= GOAL OF THE EXERCISE =
For the records below, tally the lines that include the word "work" and give only the tally.

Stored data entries
----------

r2SCAN gives one Si atom replacing C in the vicinity of the SiO2/4H-SiC(11-20) interface (3.7 Å past interface 2 into 4H-SiC, position bonded to 4 silicon atoms) (remark: one site in one model; shallow levels aren't counted; includes a wider rearrangement of the stack; its depth differs with its charge) a stable charge with the Fermi level at the VBM of 4H-SiC of 4 e and a stable charge with the Fermi level at the CBM of 4H-SiC of 0.00 e.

Formula & Symmetry & System & measured & Functional & Remark & Result \\
\hline
HfZrCTe & P-3m1 & - & - & hybrid DFT (HSE06) & - & average DOS within approximately ±0.4 eV of the Fermi level 0.214 states/eV per atom \\
orthorhombic Ag₃Pt₅Rh & Fmm2, orthorhombic & - & - & DFT (r2SCAN) & - & average nearest-neighbor distance around Ag (CN = 12) 2.821 Å \\
(0 1 0)-oriented monoclinic Cd₂O₆WZn surface & P2₁/c, monoclinic & 11.0-Å-thick slab & - & DFT (r2SCAN) & - & E_vac − E_CBM 4.2 eV \\
(112̄0)-oriented rhombohedral B₃V surface & R3̄m, rhombohedral & 5.8-Å-thick slab & - & r2SCAN+D3(BJ) & - & work function φ 4.9 eV \\
(1 0 0)-oriented orthorhombic Ir₂Si surface & Pnma, orthorhombic & 13.1-Å-thick slab & - & HSEsol & - & average DOS within approximately ±0.2 eV of the Fermi level 0.375 states/eV per atom \\
Mo4P3As5 & Cm & - & - & r2SCAN+rVV10 & - & average DOS within approximately ±0.4 eV of the Fermi level 0.310 states/eV per atom \\
Co5InAl4 & P4/mmm & (101) surface, 5.6 Å film & - & DFT-PBEsol & - & average DOS within approximately ±0.2 eV of the Fermi level 0.926 states/eV per atom; electron spin polarization in an energy window around EF -42.41 %; largest local magnetic moment (spin contribution) 1.458 μB \\
triclinic Pb₄Sn₃Te₇ & P1̄, triclinic & neutral Te vacancy (VTe) (next to 2 Pb and 4 Sn), cell size N_atoms = 28 & - & TPSSh & doubtful & calculated largest gap near EF 0.280 eV; calculated electronic gap between occupied and empty levels 0.280 eV \\
tetragonal RuS & P4/nmm, tetragonal & atomically thin sheet, 1-layer slab & - & r2SCAN+D3(BJ) & - & work function φ 4.8 eV \\
(1 0 0)-oriented tetragonal TeZn surface & P4₂/mnm, tetragonal & 11.1-Å-thick slab & TeZn (F-43m): electron affinity = 3.5 eV (300 K) & DFT-PBEsol & - & E_vac − E_CBM 3.6 eV \\
monoclinic IrSiTe & P2₁/c, monoclinic & - & - & TASK & - & CBM effective mass 1.20 m_e \\
Cs2AgPbBr3Cl3 & Fmm2 & - & - & rev-vdW-DF2 & - & average DOS within approximately ±0.4 eV of the Fermi level 0.168 states/eV per atom \\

----------

= THE ANSWER =
2